Where a line in the records below includes "strain", pull that line out.

Material provided:
◇ ◇ ◇

Computed values

Formula & Space group & Case & Functional & Mean atomic volume [Å³/atom] \\
\hline
HfZr$_2$SiC$_4$ & P3m1 & +1.5% isotropic strain within the (11$\bar{2}$0) plane & GGA-PBEsol & 14.8 \\
Sr$_3$W$_2$O$_9$ & R$\bar{3}$m & - & r²SCAN+D3(BJ)-ATM & 12.7 \\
With HSE06 hybrid DFT, we obtain for Rb3KPo2 [P-4m2, #115] (remark: doubtful: it includes the strain energy of another functional's geometry) an excess enthalpy over a mechanical mixture of Fm-3m K2Po and Fm-3m Rb2Po of 3.809 meV/atom.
Computed values

Co$_4$Pt$_2$Ni$_2$Al$_3$Si (space group Fmm2); PBEsol; avg. distance from Al to its 8 NNs 2.390 angstrom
Simulation summary

| Formula | Symmetry | Functional | Average electron effective mass [mₑ] |
|---|---|---|---|
| Sc4AlInN6 | Cmmm | mTASK | 0.34 |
DFT results

rhombohedral TiPbLa2O6 (R-3); DFT-PBEsol; Debye temperature (elastic) 330.8 K
tetragonal Ag2BeBr4 (I-42m); GFN1-xTB (tight binding); Debye temperature (elastic) 107.2 K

◇ ◇ ◇

Written response:
HfZr$_2$SiC$_4$ & P3m1 & +1.5% isotropic strain within the (11$\bar{2}$0) plane & GGA-PBEsol & 14.8 \\
With HSE06 hybrid DFT, we obtain for Rb3KPo2 [P-4m2, #115] (remark: doubtful: it includes the strain energy of another functional's geometry) an excess enthalpy over a mechanical mixture of Fm-3m K2Po and Fm-3m Rb2Po of 3.809 meV/atom.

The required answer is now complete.